## What you have to do
Report, from the records below, every line where the word "machine" appears.

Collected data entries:
------------------------------------
Crystal, Space group, Case, Functional, Remark, Result
Si, C2/m, "(110) surface, 10.2 Å film, hydrogen-capped", DFT-PBEsol, -, ionization potential 4.8 eV
NiCuAl3, P3m1, "Ag substituting for Ni, 1 in 6", PET-OMat-S (machine-learned potential), -, substitution energy 1.9 eV
O4TiW, I-4m2, -, DFT-PBE, -, density of electronic states g(E) within roughly 0.2 eV on either side of the Fermi level 0.333 states/eV per atom
BrMoTe4, P-1, -, r2SCAN+rVV10, -, cell volume per atom 31 A^3/atom
LiN3Si2, Cmc2_1, "(110) facet, slab thickness = 4.6 Å", DFT-PBE, -, ionization potential 5.2 eV
Sr2HfZrO6, I4/m, -, optB88-vdW, -, effective mass of electrons 0.66 m₀
SSb4Se3Te2, Cm, "free-standing 2D crystal, 1 layer thick", rev-vdW-DF2, -, directionally averaged hole effective mass (harmonic mean) 0.504 m₀
Al3Hg2InSe8, C2, -, HSE06@PBE, -, calculated band gap Eg 2.1 eV
WMo, -, "(001) film, about 10 Å thick ({211} on the underlying cubic axes), with V for the outermost W", DFT-PBE, -, density of electronic states g(E) within roughly 0.2 eV on either side of the Fermi level 0.890 states/eV per atom
NiSc, P4/mmm, at a (001) biaxial strain of +3%, DFT-PBEsol, -, length of lattice vector a 3.218 Å
AlBi3Ga2, P3m1, "neutral Al vacancy defect, 24-atom supercell", DFT-PBE, doubtful, density of electronic states g(E) within roughly 0.4 eV on either side of the Fermi level 0.363 states/eV per atom
Li2MgO4Zr, I-4m2, "(100) facet, slab thickness = 10.5 Å", r2SCAN+D3(BJ)-ATM, -, electron affinity 1.8 eV
Ge3Si3C2, P3m1, "neutral C vacancy (next to 3 Ge and 1 Si), 32-atom cell", GFN1-xTB (tight binding), -, density of electronic states g(E) within roughly 0.4 eV on either side of the Fermi level 0.233 states/eV per atom
CSi5, I-4m2, "(100) facet, hydrogen-terminated film, 7.1 Å thick", DFT-PBE, doubtful: it includes the strain energy of another functional's geometry, E_surf with the bulk solid and H2 molecules as reference states -0.418 J/m^2
CSi5Sn4, P1, -, DFT-PBE, -, length of lattice vector a 3.970 Å; unit-cell parameter b 5.677 Å; c-axis lattice parameter 10.77 Å; theoretical density 4.516 g/cm3; mean nearest-neighbor separation 2.307 Å; mean bond length at the C site for 4-fold coordination 2.121 Å
GeN4Si2, P2_1/m, "(010) facet, slab thickness = 7.4 Å", DFT-PBEsol, -, ionization potential 5.9 eV
ordered In0.2Ga0.8Sb, Cm, "substitutional Al impurity at the Ga site (site 2 of 4), 1 in every 12 substituted", DFT-PBEsol, -, substitution energy 0.0 eV
GeSb2SeTe3, R3m, -, rev-vdW-DF2, doubtful: the gap is so narrow that the bands may be inverted, effective mass of electrons 0.12 m₀
Ge4Pd3Pt, Cmc2_1, -, PET-OMat-S (machine-learned potential), -, incompressibility 127 GPa
HfSe2Te2Ti, P2/m, "substitutional I impurity at the Se site, 1 in every 8 substituted", PBE+D3(BJ), -, substitution energy 0.2 eV
Ge2Th, Cmmm, "substitutional Ba impurity at the Th site, dopant: Ba, 25%", DFT-r2SCAN, -, density of electronic states g(E) within roughly 0.4 eV on either side of the Fermi level 0.418 states/eV per atom
CGeSi2, P-4m2, -, DFT-PBEsol, -, density of electronic states g(E) within roughly 0.4 eV on either side of the Fermi level 0.201 states/eV per atom; maximum phonon frequency at Γ (simulation cell) 610.3 cm⁻¹
PdAu4, C2/m, -, EAM (force field), -, incompressibility 172 GPa
ordered MoS0.75Se1.25, Pm, -, rev-vdW-DF2, -, mean bond length at the Se site for 3-fold coordination 2.536 Å
Mg4Se3Te5Zn4, Pm, -, DFT-PBE, -, mean bond length at the Se site for 4-fold coordination 2.570 Å; mean bond length at the Te site for 4-fold coordination 2.740 Å
Hf2O18PbSi6Sr, P312, -, DFT-r2SCAN, -, theoretical density 4.827 g/cm3; mean nearest-neighbor separation 1.725 Å; length of lattice vector a 6.625 Å; c-axis lattice parameter 10.03 Å; mean bond length at the Pb site for 6-fold coordination 2.659 Å; mean bond length at the Sr site for 6-fold coordination 2.646 Å
AlN, F-43m, "(110) surface, 9.3 Å film", r2SCAN+D3(BJ), doubtful: it includes the strain energy of another functional's geometry, surface energy σ 2.8 J/m^2
HfTe2, P-3m1, "free-standing 2D crystal, 2L", PBE+D3(BJ), -, density of electronic states g(E) within roughly 0.2 eV on either side of the Fermi level 0.275 states/eV per atom
Ca2O6PbTi, I4/m, -, LDA+U, -, effective mass of electrons 0.41 m₀
GeSn2Si3N8, Pm, -, DFT-r2SCAN, -, Voigt–Reuss–Hill shear modulus 70.73 GPa; E_VRH 188.2 GPa; maximum phonon frequency at Γ (simulation cell) 1014 cm⁻¹; polycrystalline Poisson's ratio ν (Hill average) 0.331; HV (empirical estimate) 10.68 GPa; polycrystalline longitudinal sound velocity 7.653 km s⁻¹
ordered Hf0.75Zr0.25O2, P2/m, "neutral Hf vacancy defect (site 2 of 2), 24-atom supercell", TPSS, -, total spin magnetic moment of the cell 3.999 μ_B; highest spin moment of any atom 0.587 μ_B
BaGeMn, P4/nmm, "(100) facet, slab thickness = 9.9 Å", DFT-r2SCAN, doubtful: this method may have relaxed the cell to another structure than the given one, electron work function 2.5 eV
------------------------------------
## Output for this task
NiCuAl3, P3m1, "Ag substituting for Ni, 1 in 6", PET-OMat-S (machine-learned potential), -, substitution energy 1.9 eV
Ge4Pd3Pt, Cmc2_1, -, PET-OMat-S (machine-learned potential), -, incompressibility 127 GPa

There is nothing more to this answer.